Among the lines of data below, reproduce only those from the one with "B -0.011 2.791 7.199" through the one with "B -2.824 7.713 9.979", exactly as they stand, both ends included.

---- EXTRACTED DATA

Relaxed structures: Cmcm Nb2B3(010) on Fm-3m Al(100)

4 cells of Nb2B3(010) on 5 of Al(100), with [100] along [01-3]; the film is strained by +0.7% and −4.8% in the plane and +1.2% along its normal. The learned potential PET-MAD placed the film on the substrate, for up to three pairs of terminations. DFT then relaxed up to 6 Å on each side of the interface, with the rest of the substrate held and the rest of the film rigid, and the same atoms of each slab alone.

The interface (30 Al, 48 B and 32 Nb atoms), relaxed in r2SCAN+rVV10:
110
Lattice="2.8127 5.6254 0 -5.6254 2.8127 0 0 0 43.2" pbc="T T F"
Al -1.409 1.403 6.548
Al -4.221 4.216 6.548
Al -1.409 4.216 6.548
Al 1.404 4.216 6.548
Al -1.409 7.028 6.548
Al -2.815 2.811 8.578
Al -0.002 2.811 8.578
Al -2.815 5.624 8.578
Al -0.003 5.624 8.578
Al 2.81 5.624 8.578
Al -1.407 1.406 10.592
Al -4.219 4.219 10.592
Al -1.407 4.219 10.592
Al 1.406 4.219 10.592
Al -1.407 7.031 10.592
Al 0.001 2.812 12.538
Al -2.819 2.834 12.565
Al -2.803 5.606 12.566
Al 0.02 5.635 12.569
Al 2.794 5.616 12.57
Al -1.401 7.031 14.492
Al -1.368 1.435 14.561
Al -1.373 4.178 14.56
Al 1.369 4.195 14.557
Al -4.246 4.259 14.559
Al -2.939 2.887 16.494
Al 2.747 5.493 16.484
Al -2.68 5.563 16.48
Al 0.073 5.754 16.498
Al -0.006 2.795 17.005
Nb -2.116 2.036 18.875
Nb -4.891 3.498 18.879
Nb -0.766 4.895 18.873
Nb -3.537 6.355 18.873
B -0.015 2.79 19.685
B -2.827 4.196 19.722
B 1.392 5.601 19.726
B -1.421 7.009 19.721
B -1.423 3.482 20.594
B -4.232 4.911 20.595
B -0.021 6.292 20.61
B -2.821 7.724 20.61
Nb -0.713 1.386 21.543
Nb -3.526 2.787 21.549
Nb 0.684 4.193 21.543
Nb -2.128 5.604 21.549
B -1.42 3.492 22.452
B -4.234 4.9 22.452
B -0.015 6.303 22.455
B -2.827 7.714 22.455
B -0.014 2.789 23.358
B -2.827 4.196 23.358
B 1.392 5.602 23.356
B -1.421 7.008 23.36
Nb -2.124 2.086 24.265
Nb -4.936 3.493 24.265
Nb -0.717 4.899 24.265
Nb -3.53 6.305 24.265
B -0.016 2.789 25.179
B -2.828 4.195 25.179
B 1.391 5.601 25.179
B -1.422 7.008 25.179
B -1.422 3.491 26.152
B -4.235 4.898 26.152
B -0.016 6.304 26.152
B -2.829 7.71 26.152
Nb -0.719 1.381 26.896
Nb -3.531 2.788 26.896
Nb 0.688 4.194 26.896
Nb -2.125 5.601 26.896
Nb -1.422 3.491 28.764
Nb -4.235 4.897 28.764
Nb -0.016 6.304 28.764
Nb -2.829 7.71 28.764
B -0.718 1.381 29.51
B -3.531 2.788 29.51
B 0.688 4.194 29.51
B -2.125 5.6 29.51
B -2.124 2.086 30.482
B -4.937 3.492 30.482
B -0.718 4.899 30.482
B -3.531 6.305 30.482
Nb -0.014 2.79 31.394
Nb -2.827 4.196 31.394
Nb 1.393 5.602 31.394
Nb -1.42 7.009 31.394
B -2.125 2.085 32.287
B -4.938 3.492 32.287
B -0.719 4.898 32.287
B -3.532 6.304 32.287
B -0.72 1.382 33.191
B -3.533 2.789 33.191
B 0.686 4.195 33.191
B -2.126 5.601 33.191
Nb -1.422 3.493 34.081
Nb -4.235 4.899 34.081
Nb -0.016 6.305 34.081
Nb -2.829 7.712 34.081
B -0.72 1.381 35.002
B -3.533 2.787 35.002
B 0.686 4.194 35.002
B -2.126 5.6 35.002
B -2.127 2.082 35.959
B -4.939 3.488 35.959
B -0.72 4.895 35.959
B -3.533 6.301 35.959
Nb -0.016 2.787 36.671
Nb -2.829 4.193 36.671
Nb 1.39 5.599 36.671
Nb -1.423 7.006 36.671

The strained slab of Cmcm Nb2B3(010) alone (48 B and 32 Nb atoms), relaxed in r2SCAN+rVV10:
80
Lattice="2.8127 5.6254 0 -5.6254 2.8127 0 0 0 30.72" pbc="T T F"
Nb -2.121 2.088 6.461
Nb -4.933 3.494 6.461
Nb -0.714 4.9 6.462
Nb -3.527 6.306 6.462
B -0.011 2.791 7.199
B -2.824 4.197 7.199
B 1.395 5.603 7.198
B -1.417 7.009 7.198
B -1.418 3.494 8.11
B -4.23 4.9 8.11
B -0.011 6.306 8.11
B -2.824 7.713 8.11
Nb -0.714 1.384 9.072
Nb -3.527 2.791 9.072
Nb 0.692 4.197 9.072
Nb -2.121 5.603 9.072
B -1.417 3.494 9.98
B -4.23 4.9 9.98
B -0.011 6.307 9.979
B -2.824 7.713 9.979
B -0.011 2.791 10.879
B -2.824 4.197 10.879
B 1.395 5.603 10.879
B -1.418 7.01 10.879
Nb -2.12 2.088 11.796
Nb -4.933 3.494 11.796
Nb -0.714 4.9 11.796
Nb -3.527 6.307 11.796
B -0.012 2.79 12.71
B -2.825 4.196 12.71
B 1.394 5.603 12.71
B -1.419 7.009 12.71
B -1.419 3.493 13.682
B -4.231 4.899 13.682
B -0.012 6.305 13.682
B -2.825 7.712 13.682
Nb -0.715 1.383 14.426
Nb -3.528 2.789 14.426
Nb 0.691 4.195 14.426
Nb -2.122 5.602 14.426
Nb -1.419 3.492 16.294
Nb -4.231 4.899 16.294
Nb -0.012 6.305 16.294
Nb -2.825 7.711 16.294
B -0.715 1.383 17.04
B -3.528 2.789 17.04
B 0.691 4.195 17.04
B -2.121 5.602 17.04
B -2.121 2.087 18.012
B -4.934 3.494 18.012
B -0.715 4.9 18.012
B -3.527 6.306 18.012
Nb -0.011 2.791 18.924
Nb -2.823 4.197 18.924
Nb 1.396 5.604 18.924
Nb -1.417 7.01 18.924
B -2.122 2.087 19.817
B -4.935 3.493 19.817
B -0.716 4.899 19.817
B -3.528 6.306 19.817
B -0.717 1.383 20.721
B -3.529 2.79 20.721
B 0.69 4.196 20.721
B -2.123 5.602 20.721
Nb -1.419 3.494 21.611
Nb -4.231 4.9 21.611
Nb -0.012 6.307 21.611
Nb -2.825 7.713 21.611
B -0.717 1.382 22.532
B -3.529 2.788 22.532
B 0.69 4.195 22.532
B -2.123 5.601 22.532
B -2.123 2.083 23.489
B -4.936 3.49 23.489
B -0.717 4.896 23.489
B -3.53 6.302 23.489
Nb -0.013 2.788 24.201
Nb -2.826 4.194 24.201
Nb 1.393 5.601 24.201
Nb -1.419 7.007 24.201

--------

FINISHED EXERCISE >>
B -0.011 2.791 7.199
B -2.824 4.197 7.199
B 1.395 5.603 7.198
B -1.417 7.009 7.198
B -1.418 3.494 8.11
B -4.23 4.9 8.11
B -0.011 6.306 8.11
B -2.824 7.713 8.11
Nb -0.714 1.384 9.072
Nb -3.527 2.791 9.072
Nb 0.692 4.197 9.072
Nb -2.121 5.603 9.072
B -1.417 3.494 9.98
B -4.23 4.9 9.98
B -0.011 6.307 9.979
B -2.824 7.713 9.979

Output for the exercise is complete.